**PROMPT**
Reproduce all entries precisely as they are written.

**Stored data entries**
=== Begin Enclosure ===
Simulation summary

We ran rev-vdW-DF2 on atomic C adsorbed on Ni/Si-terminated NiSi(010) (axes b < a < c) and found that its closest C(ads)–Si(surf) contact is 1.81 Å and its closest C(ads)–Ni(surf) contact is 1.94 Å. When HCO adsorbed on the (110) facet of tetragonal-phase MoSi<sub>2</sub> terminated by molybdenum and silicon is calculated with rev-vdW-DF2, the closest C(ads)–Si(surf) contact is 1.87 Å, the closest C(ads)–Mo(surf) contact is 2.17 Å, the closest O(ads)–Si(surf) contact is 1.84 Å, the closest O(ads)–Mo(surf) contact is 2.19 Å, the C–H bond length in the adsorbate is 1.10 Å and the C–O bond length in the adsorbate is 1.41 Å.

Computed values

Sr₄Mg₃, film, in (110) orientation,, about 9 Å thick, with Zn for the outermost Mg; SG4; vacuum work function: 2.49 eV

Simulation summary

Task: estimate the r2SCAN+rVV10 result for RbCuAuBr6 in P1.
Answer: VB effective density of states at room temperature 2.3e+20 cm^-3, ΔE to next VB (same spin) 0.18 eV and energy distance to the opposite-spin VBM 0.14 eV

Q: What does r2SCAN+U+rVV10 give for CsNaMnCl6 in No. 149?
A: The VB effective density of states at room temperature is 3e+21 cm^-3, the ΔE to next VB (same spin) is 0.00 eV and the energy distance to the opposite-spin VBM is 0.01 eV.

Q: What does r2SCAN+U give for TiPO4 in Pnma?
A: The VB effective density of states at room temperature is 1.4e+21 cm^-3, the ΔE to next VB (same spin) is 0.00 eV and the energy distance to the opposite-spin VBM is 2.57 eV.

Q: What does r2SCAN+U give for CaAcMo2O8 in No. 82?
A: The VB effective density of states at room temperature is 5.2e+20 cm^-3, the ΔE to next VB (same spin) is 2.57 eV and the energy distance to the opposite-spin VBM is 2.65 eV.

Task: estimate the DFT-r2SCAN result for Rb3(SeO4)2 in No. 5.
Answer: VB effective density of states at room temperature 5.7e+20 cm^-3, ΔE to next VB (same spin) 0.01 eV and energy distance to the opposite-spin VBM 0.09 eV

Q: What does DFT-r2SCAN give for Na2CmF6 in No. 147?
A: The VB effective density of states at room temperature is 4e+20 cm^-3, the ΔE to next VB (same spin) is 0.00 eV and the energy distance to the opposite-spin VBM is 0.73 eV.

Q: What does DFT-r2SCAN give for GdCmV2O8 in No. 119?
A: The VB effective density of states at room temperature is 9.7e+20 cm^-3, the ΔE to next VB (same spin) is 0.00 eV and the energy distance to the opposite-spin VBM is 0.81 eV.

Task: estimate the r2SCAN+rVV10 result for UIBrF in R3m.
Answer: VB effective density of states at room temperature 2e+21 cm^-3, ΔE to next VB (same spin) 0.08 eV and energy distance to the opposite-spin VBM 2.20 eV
=== End Enclosure ===
**OUTPUT BELOW**
Simulation summary

We ran rev-vdW-DF2 on atomic C adsorbed on Ni/Si-terminated NiSi(010) (axes b < a < c) and found that its closest C(ads)–Si(surf) contact is 1.81 Å and its closest C(ads)–Ni(surf) contact is 1.94 Å. When HCO adsorbed on the (110) facet of tetragonal-phase MoSi<sub>2</sub> terminated by molybdenum and silicon is calculated with rev-vdW-DF2, the closest C(ads)–Si(surf) contact is 1.87 Å, the closest C(ads)–Mo(surf) contact is 2.17 Å, the closest O(ads)–Si(surf) contact is 1.84 Å, the closest O(ads)–Mo(surf) contact is 2.19 Å, the C–H bond length in the adsorbate is 1.10 Å and the C–O bond length in the adsorbate is 1.41 Å.

Computed values

Sr₄Mg₃, film, in (110) orientation,, about 9 Å thick, with Zn for the outermost Mg; SG4; vacuum work function: 2.49 eV

Simulation summary

Task: estimate the r2SCAN+rVV10 result for RbCuAuBr6 in P1.
Answer: VB effective density of states at room temperature 2.3e+20 cm^-3, ΔE to next VB (same spin) 0.18 eV and energy distance to the opposite-spin VBM 0.14 eV

Q: What does r2SCAN+U+rVV10 give for CsNaMnCl6 in No. 149?
A: The VB effective density of states at room temperature is 3e+21 cm^-3, the ΔE to next VB (same spin) is 0.00 eV and the energy distance to the opposite-spin VBM is 0.01 eV.

Q: What does r2SCAN+U give for TiPO4 in Pnma?
A: The VB effective density of states at room temperature is 1.4e+21 cm^-3, the ΔE to next VB (same spin) is 0.00 eV and the energy distance to the opposite-spin VBM is 2.57 eV.

Q: What does r2SCAN+U give for CaAcMo2O8 in No. 82?
A: The VB effective density of states at room temperature is 5.2e+20 cm^-3, the ΔE to next VB (same spin) is 2.57 eV and the energy distance to the opposite-spin VBM is 2.65 eV.

Task: estimate the DFT-r2SCAN result for Rb3(SeO4)2 in No. 5.
Answer: VB effective density of states at room temperature 5.7e+20 cm^-3, ΔE to next VB (same spin) 0.01 eV and energy distance to the opposite-spin VBM 0.09 eV

Q: What does DFT-r2SCAN give for Na2CmF6 in No. 147?
A: The VB effective density of states at room temperature is 4e+20 cm^-3, the ΔE to next VB (same spin) is 0.00 eV and the energy distance to the opposite-spin VBM is 0.73 eV.

Q: What does DFT-r2SCAN give for GdCmV2O8 in No. 119?
A: The VB effective density of states at room temperature is 9.7e+20 cm^-3, the ΔE to next VB (same spin) is 0.00 eV and the energy distance to the opposite-spin VBM is 0.81 eV.

Task: estimate the r2SCAN+rVV10 result for UIBrF in R3m.
Answer: VB effective density of states at room temperature 2e+21 cm^-3, ΔE to next VB (same spin) 0.08 eV and energy distance to the opposite-spin VBM 2.20 eV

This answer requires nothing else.